▶ _Your goal_
Look over the entries that follow and work out how many lines contain "PBEsol". State the number only.

Segment Start: Entries supplied

DFT results

crystal	symmetry	method	density of states N(E) averaged over approximately E_F ± 0.4 eV [states/eV per atom]	G_Hill [GPa]	Young's modulus E in the Hill approximation [GPa]	highest phonon frequency at q = 0 for the cell used in the calculation [cm^-1]	alloy formation enthalpy from the I4/m parent compounds NbAu₄ and NbAg₄ [meV per atom]	ν_VRH
Au₂Ag₂Nb	Cm	DFT (PBEsol)	0.755	39.94	110.8	185.4	-48.54	0.387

* La4CoBi2 (space group I4/mmm), (100) surface, 12.4 Å film: SOGGA (remark: doubtful: it includes the strain energy of another functional's geometry) surface energy 0.82 J/m²
* O3-type sodium titanium disulfide(11-20) slab, 13.9-Å-thick slab: HSE (remark: doubtful: it includes the strain energy of another functional's geometry) surface energy 0.34 J/m²
* SrZn$_{2}$Sn$_{2}$(1 0 0) slab (space group P2$_{1}$/m, No. 11), 9.4-Å-thick slab: GGA-PBEsol surface energy 0.65 J/m²
* Y$_{6}$GaSn$_{2}$(10-10) slab (space group P-62m, No. 189), 21.3-Å-thick slab: optB88-vdW (remark: doubtful: it includes the strain energy of another functional's geometry) surface energy 1.20 J/m²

Task: estimate the GW (G₀W₀@PBEsol) result for Zr2N2O (No. 139) (under an applied pressure of 4.5 GPa).
Answer: calculated band gap 2.74 eV

Q: What does GGA-PBEsol give for rutile-type zirconia (+1% biaxial strain parallel to (001))?
A: The calculated band gap is 3.53 eV.
Measurements on unstrained ZrO2 (phase not stated) find a band gap of 5.8 eV.

Task: estimate the HSE06@PBE result for CdZnS2 (P3m1) (+3% biaxial strain in the (10-10) plane, other dimensions held).
Answer: calculated band gap 2.07 eV

Q: What does GGA-PBE give for ferroelectric LiNbO3 (R3c)?
A: The calculated band gap is 3.50 eV.
Measurements on it find a band gap of 4.0 eV (approximate).

Task: estimate the GW (G₀W₀@PBE) result for alpha-cesium lead iodide (No. 221).
Answer: calculated band gap 2.25 eV

Task: estimate the optB88-vdW result for In3PAsSb (No. 8).
Answer: calculated band gap 0.00 eV

Q: What does PBE0 give for Y2CdS4 thiospinel (under biaxial strain of +3% in the (001) plane, other dimensions fixed)?
A: The calculated band gap is 2.83 eV.

Q: What does PBE+rVV10L give for Sc2AlP3 (No. 187)?
A: The calculated band gap is 0.00 eV.

Task: estimate the HSE06@PBE result for ZnSn5O6 (P4mm).
Answer: calculated band gap 1.16 eV

Q: What does optB88-vdW give for WSeTe (No. 187)?
A: The calculated band gap is 0.23 eV.

Q: What does r²SCAN give for TiGeSi (No. 15) (+0.5% axial strain in the [100] direction)?
A: The calculated band gap is 0.00 eV.

Task: estimate the RPBE result for Mo3ReS4Se4 (P3m1) (+1% biaxial strain in the (0001) plane).
Answer: calculated band gap 0.00 eV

Segment End: Entries supplied

▶ _Solution for this problem_
4